** THE PROBLEM **
Which lines of the data hold the word "below"? Copy all of them.

** PROVIDED INFORMATION **
-=-=-

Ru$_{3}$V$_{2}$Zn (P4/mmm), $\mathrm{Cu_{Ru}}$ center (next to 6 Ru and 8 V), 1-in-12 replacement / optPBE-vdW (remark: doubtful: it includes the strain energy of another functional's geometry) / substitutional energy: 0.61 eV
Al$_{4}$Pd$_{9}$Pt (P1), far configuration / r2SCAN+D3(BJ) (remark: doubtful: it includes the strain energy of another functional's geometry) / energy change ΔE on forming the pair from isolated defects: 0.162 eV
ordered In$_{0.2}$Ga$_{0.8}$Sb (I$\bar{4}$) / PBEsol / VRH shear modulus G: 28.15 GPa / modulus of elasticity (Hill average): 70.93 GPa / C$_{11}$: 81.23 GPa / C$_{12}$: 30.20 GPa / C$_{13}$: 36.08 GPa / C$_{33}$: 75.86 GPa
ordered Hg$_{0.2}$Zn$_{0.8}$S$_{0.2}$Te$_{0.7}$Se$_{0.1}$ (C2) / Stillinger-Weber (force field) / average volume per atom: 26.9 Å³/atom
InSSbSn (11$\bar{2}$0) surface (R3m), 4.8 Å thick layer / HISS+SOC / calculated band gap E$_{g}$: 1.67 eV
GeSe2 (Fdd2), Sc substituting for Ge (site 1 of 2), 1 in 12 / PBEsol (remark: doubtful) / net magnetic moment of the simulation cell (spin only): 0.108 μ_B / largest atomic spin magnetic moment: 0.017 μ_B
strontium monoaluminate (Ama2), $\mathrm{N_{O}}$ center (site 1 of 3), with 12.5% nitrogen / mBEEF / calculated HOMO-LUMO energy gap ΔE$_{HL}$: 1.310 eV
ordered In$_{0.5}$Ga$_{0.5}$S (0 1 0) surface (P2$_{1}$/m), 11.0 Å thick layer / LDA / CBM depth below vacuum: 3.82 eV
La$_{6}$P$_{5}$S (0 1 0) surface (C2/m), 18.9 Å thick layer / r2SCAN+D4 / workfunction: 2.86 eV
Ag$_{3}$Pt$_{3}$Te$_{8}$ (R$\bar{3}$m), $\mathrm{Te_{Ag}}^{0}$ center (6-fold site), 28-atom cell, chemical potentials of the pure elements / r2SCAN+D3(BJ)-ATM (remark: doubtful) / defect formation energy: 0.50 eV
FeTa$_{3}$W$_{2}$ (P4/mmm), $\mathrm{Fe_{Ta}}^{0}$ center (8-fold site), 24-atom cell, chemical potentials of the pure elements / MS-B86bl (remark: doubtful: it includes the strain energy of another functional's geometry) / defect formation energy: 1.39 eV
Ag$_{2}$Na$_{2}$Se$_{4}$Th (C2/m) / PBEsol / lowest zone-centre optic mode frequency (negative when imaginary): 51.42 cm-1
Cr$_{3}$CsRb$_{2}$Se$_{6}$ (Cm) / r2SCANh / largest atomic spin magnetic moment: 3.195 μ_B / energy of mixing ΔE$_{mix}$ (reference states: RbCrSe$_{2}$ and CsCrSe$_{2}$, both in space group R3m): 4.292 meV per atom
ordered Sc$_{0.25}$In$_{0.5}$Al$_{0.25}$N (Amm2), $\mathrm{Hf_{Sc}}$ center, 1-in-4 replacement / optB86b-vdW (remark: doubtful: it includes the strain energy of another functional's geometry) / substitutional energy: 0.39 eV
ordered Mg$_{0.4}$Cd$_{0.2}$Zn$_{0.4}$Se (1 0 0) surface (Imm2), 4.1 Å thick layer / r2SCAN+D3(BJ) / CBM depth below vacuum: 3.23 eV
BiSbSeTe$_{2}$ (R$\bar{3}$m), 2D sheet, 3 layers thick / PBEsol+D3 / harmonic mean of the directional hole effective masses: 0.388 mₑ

-=-=-

** ANSWER BOX **
ordered In$_{0.5}$Ga$_{0.5}$S (0 1 0) surface (P2$_{1}$/m), 11.0 Å thick layer / LDA / CBM depth below vacuum: 3.82 eV
ordered Mg$_{0.4}$Cd$_{0.2}$Zn$_{0.4}$Se (1 0 0) surface (Imm2), 4.1 Å thick layer / r2SCAN+D3(BJ) / CBM depth below vacuum: 3.23 eV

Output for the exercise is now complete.